## The problem
Every line below that holds the string "electrons" must be copied.
-------- Data supplied --------
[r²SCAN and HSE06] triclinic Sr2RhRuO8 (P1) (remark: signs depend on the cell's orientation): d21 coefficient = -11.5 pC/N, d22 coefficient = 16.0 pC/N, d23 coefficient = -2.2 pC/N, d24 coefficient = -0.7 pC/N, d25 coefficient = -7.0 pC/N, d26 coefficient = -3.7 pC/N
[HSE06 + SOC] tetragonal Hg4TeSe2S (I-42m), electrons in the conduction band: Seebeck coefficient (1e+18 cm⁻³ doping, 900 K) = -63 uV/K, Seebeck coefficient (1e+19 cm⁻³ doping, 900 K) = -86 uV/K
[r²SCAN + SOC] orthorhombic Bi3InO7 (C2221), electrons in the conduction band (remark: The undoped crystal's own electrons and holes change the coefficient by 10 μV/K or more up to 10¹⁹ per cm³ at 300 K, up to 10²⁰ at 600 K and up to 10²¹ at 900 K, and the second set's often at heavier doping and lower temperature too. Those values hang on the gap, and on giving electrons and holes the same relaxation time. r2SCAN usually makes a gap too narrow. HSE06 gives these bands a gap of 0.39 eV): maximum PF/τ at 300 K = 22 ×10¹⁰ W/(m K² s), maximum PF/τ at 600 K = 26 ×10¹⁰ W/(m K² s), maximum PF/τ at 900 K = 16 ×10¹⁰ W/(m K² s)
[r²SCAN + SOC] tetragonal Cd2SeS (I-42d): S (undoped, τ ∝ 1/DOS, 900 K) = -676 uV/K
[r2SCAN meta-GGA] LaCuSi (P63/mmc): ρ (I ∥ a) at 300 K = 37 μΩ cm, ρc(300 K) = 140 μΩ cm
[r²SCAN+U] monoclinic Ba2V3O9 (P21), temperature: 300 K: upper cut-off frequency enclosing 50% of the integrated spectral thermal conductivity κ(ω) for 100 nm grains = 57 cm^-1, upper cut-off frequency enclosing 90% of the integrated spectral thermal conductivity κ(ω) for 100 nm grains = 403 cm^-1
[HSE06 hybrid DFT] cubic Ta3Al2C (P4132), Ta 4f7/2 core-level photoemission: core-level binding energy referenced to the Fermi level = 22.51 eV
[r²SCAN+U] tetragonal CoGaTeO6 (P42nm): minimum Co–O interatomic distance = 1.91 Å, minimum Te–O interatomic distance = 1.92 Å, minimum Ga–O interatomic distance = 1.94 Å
--------
## Solution for this problem
[HSE06 + SOC] tetragonal Hg4TeSe2S (I-42m), electrons in the conduction band: Seebeck coefficient (1e+18 cm⁻³ doping, 900 K) = -63 uV/K, Seebeck coefficient (1e+19 cm⁻³ doping, 900 K) = -86 uV/K
[r²SCAN + SOC] orthorhombic Bi3InO7 (C2221), electrons in the conduction band (remark: The undoped crystal's own electrons and holes change the coefficient by 10 μV/K or more up to 10¹⁹ per cm³ at 300 K, up to 10²⁰ at 600 K and up to 10²¹ at 900 K, and the second set's often at heavier doping and lower temperature too. Those values hang on the gap, and on giving electrons and holes the same relaxation time. r2SCAN usually makes a gap too narrow. HSE06 gives these bands a gap of 0.39 eV): maximum PF/τ at 300 K = 22 ×10¹⁰ W/(m K² s), maximum PF/τ at 600 K = 26 ×10¹⁰ W/(m K² s), maximum PF/τ at 900 K = 16 ×10¹⁰ W/(m K² s)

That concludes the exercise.